* Problem description: All that should come back is the lines of the data below from the one containing "Surrogate-model predictions" to the one containing "the iron monostannide", inclusive, exactly as they stand.

* Input material:

Machine-learning estimates, not calculations

compound	space group	system	method	remark	result
hexagonal La2O3	P-3m1	Sb on La's site next to Sr on La's site	ML-HSE06	shallow levels aren't counted	(+1/-1) charge transition level above the VBM 3.05 eV
ordered Hf<sub>0.5</sub>Zr<sub>0.5</sub>O<sub>2</sub>	Pc, no. 7	Y<sub>Hf</sub>–V<sub>Hf</sub> center, an ordered alloy	ML-HSE06	shallow levels aren't counted	(-3/-5) charge transition level above the VBM 2.16 eV
elemental silicon	-	Te<sub>Si</sub>–Cu<sub>i</sub> center	ML-predicted HSE06	shallow levels aren't counted	(+1/0) charge transition level above the VBM 1.01 eV
polar orthorhombic hafnium dioxide	Pca2<sub>1</sub>, no. 29	Y<sub>Hf</sub>–O<sub>i</sub> center	estimated HSE06	shallow levels aren't counted	(+2/+1) charge transition level above the VBM 0.52 eV
θ-aluminium oxide	-	Mo<sub>Al</sub>–Re<sub>Al</sub> center	ML-HSE06	shallow levels aren't counted	(+5/+4) charge transition level above the VBM 0.2 eV
α-quartz SiO2	P3221	As on O's site next to C on Si's site	ML-predicted HSE06	shallow levels aren't counted	(+2/+1) charge transition level above the VBM 1.43 eV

Surrogate-model predictions

the iron monostannide (0001)/tantalum (110) interface was studied in ML-estimated r2SCAN+rVV10, where its work of separation (WoS) equals 4.47 J/m2.
Within ML-estimated r2SCAN+rVV10, the body-centered cubic tungsten (110)/lanthanum oxytelluride (102) interface (remark: this method failed a lab check: work of separation) is found to have a work of separation (WoS) of 1.18 J/m2.
the ruthenium diarsenide (101)/niobium iron antimonide (110) interface was studied in ML-estimated r2SCAN+rVV10, where its work of separation (WoS) equals 2.76 J/m2.
the MgAl$_2$Se$_4$ (0001)/yttrium oxyfluoride (01-12) interface was studied in ML-estimated r2SCAN+rVV10, where its work of separation (WoS) equals 0.4 J/m2.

* Your response:
Surrogate-model predictions

the iron monostannide (0001)/tantalum (110) interface was studied in ML-estimated r2SCAN+rVV10, where its work of separation (WoS) equals 4.47 J/m2.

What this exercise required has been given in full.